Task brief:
Give back an exact copy of the lines in the records below, from the line that has "PbF4 (R-3c), relaxed" through the line that has "BaPbF6 (Cmme), relaxed", and nothing besides.

== Exercise materials

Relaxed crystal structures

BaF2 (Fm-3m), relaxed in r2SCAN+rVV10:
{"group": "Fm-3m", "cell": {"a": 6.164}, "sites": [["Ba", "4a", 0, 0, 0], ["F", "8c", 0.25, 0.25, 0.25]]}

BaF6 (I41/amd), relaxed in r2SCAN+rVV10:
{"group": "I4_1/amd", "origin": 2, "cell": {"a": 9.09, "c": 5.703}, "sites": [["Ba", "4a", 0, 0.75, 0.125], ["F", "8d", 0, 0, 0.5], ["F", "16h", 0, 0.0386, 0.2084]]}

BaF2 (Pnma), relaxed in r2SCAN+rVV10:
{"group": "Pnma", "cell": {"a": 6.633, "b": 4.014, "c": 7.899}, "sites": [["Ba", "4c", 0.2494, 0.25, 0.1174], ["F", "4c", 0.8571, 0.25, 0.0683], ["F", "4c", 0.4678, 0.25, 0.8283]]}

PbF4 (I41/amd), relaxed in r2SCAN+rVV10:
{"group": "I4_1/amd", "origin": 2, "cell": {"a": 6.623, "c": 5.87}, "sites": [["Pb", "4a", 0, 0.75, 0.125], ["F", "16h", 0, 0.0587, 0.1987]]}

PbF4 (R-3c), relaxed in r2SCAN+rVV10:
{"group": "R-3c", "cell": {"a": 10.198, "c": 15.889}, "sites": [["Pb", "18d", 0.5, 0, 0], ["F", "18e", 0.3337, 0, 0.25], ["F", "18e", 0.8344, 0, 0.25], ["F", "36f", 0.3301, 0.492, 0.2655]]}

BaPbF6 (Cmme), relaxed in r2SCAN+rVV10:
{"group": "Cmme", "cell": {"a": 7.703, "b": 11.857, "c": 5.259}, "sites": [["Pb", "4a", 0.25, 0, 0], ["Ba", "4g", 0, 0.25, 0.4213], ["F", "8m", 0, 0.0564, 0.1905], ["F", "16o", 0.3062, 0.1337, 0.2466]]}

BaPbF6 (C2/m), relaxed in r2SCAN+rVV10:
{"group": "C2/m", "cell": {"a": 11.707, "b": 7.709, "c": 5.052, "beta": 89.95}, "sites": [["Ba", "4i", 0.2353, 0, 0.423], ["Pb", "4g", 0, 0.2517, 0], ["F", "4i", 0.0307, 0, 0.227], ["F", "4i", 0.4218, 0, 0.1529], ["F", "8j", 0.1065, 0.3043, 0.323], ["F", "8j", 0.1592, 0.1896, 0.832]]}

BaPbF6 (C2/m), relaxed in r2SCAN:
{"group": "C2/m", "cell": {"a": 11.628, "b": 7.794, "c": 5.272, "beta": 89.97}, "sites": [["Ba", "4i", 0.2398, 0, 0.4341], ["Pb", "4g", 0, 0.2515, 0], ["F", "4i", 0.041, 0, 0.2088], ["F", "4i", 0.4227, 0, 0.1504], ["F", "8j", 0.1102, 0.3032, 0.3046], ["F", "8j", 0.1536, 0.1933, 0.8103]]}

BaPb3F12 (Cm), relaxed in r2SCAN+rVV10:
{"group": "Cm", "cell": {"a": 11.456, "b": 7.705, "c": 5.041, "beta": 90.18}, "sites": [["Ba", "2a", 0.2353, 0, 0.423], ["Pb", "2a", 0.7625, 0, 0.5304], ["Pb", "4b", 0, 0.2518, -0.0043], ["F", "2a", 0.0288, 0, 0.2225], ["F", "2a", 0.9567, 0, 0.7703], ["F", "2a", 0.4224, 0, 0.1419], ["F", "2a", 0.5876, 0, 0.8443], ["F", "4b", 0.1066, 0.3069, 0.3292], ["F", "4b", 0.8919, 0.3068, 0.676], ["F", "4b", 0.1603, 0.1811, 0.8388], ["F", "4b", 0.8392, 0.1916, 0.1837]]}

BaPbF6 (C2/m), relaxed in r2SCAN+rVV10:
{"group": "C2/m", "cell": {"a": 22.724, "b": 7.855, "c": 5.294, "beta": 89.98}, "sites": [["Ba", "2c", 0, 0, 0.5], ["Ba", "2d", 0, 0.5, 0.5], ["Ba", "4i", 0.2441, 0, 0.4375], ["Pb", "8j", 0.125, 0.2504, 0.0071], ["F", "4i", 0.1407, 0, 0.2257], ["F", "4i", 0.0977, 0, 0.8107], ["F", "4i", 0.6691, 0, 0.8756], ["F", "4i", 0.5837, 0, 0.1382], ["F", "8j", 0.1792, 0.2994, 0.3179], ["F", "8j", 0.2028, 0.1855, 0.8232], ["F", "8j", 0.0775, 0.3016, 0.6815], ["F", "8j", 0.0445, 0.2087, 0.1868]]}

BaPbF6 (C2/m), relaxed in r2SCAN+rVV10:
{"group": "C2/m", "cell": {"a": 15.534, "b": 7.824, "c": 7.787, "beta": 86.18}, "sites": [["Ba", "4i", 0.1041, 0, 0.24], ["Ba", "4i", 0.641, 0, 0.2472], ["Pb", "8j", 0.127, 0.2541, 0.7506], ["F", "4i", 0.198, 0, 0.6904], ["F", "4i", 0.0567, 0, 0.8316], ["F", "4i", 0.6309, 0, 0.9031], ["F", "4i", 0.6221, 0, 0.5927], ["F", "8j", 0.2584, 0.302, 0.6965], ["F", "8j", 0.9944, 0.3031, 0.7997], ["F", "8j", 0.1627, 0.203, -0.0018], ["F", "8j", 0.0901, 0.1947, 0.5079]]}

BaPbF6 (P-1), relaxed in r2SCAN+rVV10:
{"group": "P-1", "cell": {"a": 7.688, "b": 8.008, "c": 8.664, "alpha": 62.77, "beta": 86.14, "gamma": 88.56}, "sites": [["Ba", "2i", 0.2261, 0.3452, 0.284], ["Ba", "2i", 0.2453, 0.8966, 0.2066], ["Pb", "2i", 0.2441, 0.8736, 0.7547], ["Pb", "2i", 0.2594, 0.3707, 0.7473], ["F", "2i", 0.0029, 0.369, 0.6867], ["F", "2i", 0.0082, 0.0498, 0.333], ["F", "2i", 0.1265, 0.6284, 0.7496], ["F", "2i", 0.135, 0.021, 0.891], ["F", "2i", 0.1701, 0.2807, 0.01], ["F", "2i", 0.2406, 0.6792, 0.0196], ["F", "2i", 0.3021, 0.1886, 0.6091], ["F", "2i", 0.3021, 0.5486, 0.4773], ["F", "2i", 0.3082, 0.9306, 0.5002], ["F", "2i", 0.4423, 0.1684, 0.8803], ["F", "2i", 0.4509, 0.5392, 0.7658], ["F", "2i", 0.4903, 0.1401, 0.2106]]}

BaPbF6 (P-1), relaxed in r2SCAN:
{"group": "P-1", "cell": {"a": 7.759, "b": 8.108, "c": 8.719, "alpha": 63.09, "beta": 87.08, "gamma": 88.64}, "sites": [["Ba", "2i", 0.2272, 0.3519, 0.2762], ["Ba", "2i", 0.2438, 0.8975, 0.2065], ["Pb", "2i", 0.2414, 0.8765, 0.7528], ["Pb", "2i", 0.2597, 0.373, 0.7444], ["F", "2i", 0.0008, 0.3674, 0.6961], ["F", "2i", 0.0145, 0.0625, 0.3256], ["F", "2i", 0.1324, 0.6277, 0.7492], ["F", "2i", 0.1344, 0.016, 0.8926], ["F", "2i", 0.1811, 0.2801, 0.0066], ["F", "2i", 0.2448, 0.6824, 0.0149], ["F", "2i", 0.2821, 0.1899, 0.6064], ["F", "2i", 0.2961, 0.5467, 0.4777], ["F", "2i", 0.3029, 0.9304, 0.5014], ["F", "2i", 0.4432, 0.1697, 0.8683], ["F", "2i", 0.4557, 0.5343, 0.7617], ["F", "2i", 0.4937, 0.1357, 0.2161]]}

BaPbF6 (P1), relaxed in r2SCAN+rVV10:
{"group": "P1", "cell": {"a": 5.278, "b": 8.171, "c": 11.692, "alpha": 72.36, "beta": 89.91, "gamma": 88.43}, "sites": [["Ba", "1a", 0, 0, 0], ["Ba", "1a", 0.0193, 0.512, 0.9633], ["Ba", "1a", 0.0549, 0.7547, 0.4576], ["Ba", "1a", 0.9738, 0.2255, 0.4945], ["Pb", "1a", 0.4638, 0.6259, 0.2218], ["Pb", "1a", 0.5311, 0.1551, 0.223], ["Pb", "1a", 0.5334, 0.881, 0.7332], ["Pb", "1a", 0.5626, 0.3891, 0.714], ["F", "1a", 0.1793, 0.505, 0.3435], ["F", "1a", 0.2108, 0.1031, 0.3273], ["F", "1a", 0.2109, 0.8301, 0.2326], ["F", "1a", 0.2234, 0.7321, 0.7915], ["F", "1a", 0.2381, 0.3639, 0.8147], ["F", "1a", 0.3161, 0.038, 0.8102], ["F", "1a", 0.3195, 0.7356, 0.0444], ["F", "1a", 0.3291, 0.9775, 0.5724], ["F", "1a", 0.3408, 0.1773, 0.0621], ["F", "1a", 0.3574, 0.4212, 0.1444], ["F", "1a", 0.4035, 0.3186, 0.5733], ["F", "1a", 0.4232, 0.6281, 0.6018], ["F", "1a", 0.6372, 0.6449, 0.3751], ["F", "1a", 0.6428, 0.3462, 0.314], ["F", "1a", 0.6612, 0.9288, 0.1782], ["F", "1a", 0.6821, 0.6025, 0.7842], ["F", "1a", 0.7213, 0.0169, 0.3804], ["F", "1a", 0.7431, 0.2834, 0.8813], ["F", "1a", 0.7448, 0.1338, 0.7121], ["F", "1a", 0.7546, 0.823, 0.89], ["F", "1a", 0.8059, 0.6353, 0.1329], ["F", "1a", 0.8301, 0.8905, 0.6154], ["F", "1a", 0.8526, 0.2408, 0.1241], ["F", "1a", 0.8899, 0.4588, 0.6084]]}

====

Your response:
PbF4 (R-3c), relaxed in r2SCAN+rVV10:
{"group": "R-3c", "cell": {"a": 10.198, "c": 15.889}, "sites": [["Pb", "18d", 0.5, 0, 0], ["F", "18e", 0.3337, 0, 0.25], ["F", "18e", 0.8344, 0, 0.25], ["F", "36f", 0.3301, 0.492, 0.2655]]}

BaPbF6 (Cmme), relaxed in r2SCAN+rVV10:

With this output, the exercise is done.